(INSTRUCTIONS TO FOLLOW): Every line from the one that contains "Simulation summary" to the end of the material below should be output exactly, with both ends included and nothing else.

==========

{"compound": "HfZrSi₂SeS", "space_group": "P4mm", "method": "PBE", "remark": "doubtful", "excess enthalpy over a mechanical mixture of P4mm HfZrSi₂S₂ and P4mm HfZrSi₂Se₂ [meV/atom]": 8.474}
Calculated properties

SrPd5Te2 (space group Immm) was studied in r2SCAN, where its shear modulus equals 16.9 GPa, its Young's modulus equals 47.9 GPa, its Poisson ratio equals 0.42, its density equals 8.82 g/cm³, its hydrostatic bulk modulus equals 94.0 GPa and its universal anisotropy index equals 2.6.
Cu2CdGeSe3S (space group Cm, monoclinic) was studied in r2SCAN, where its shear modulus equals 26.0 GPa, its Young's modulus equals 69.1 GPa, its Poisson ratio equals 0.33, its density equals 5.43 g/cm³, its hydrostatic bulk modulus equals 66.9 GPa and its universal anisotropy index equals 0.91.
Within r2SCAN, PrMgPt (space group P-62m, hexagonal) is found to have a shear modulus of 24.8 GPa, a Young's modulus of 67.5 GPa, a Poisson ratio of 0.36, a density of 8.68 g/cm³, a hydrostatic bulk modulus of 80.5 GPa and a universal anisotropy index of 0.31.
LiZn13 (space group Fm-3c, cubic) was studied in r2SCAN, where its shear modulus equals 52.7 GPa, its Young's modulus equals 130 GPa, its Poisson ratio equals 0.23, its density equals 6.54 g/cm³, its hydrostatic bulk modulus equals 80.6 GPa and its universal anisotropy index equals 0.28.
Simulation summary

Sr3MnN3 (Cmcm) by PBEsol+DMFT -> max. long-lived d moment (PM state) 2.047 μB, largest unscreened (instantaneous) d-shell local moment 2.490 μB
BeTlSbCl6 (P3) by rev-vdW-DF2 -> average electron effective mass 1.69 m_e
SrAg3Ga9 (P-1) by HSE06 hybrid DFT -> DOS within ~0.4 eV of E_F 0.291 states/eV per atom
NbRu3 (I4/mmm) by HSE03 -> DOS within ~0.2 eV of E_F 0.822 states/eV per atom, average Fermi velocity 5.781 10⁵ m/s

==========

(SOLUTION):
Simulation summary

Sr3MnN3 (Cmcm) by PBEsol+DMFT -> max. long-lived d moment (PM state) 2.047 μB, largest unscreened (instantaneous) d-shell local moment 2.490 μB
BeTlSbCl6 (P3) by rev-vdW-DF2 -> average electron effective mass 1.69 m_e
SrAg3Ga9 (P-1) by HSE06 hybrid DFT -> DOS within ~0.4 eV of E_F 0.291 states/eV per atom
NbRu3 (I4/mmm) by HSE03 -> DOS within ~0.2 eV of E_F 0.822 states/eV per atom, average Fermi velocity 5.781 10⁵ m/s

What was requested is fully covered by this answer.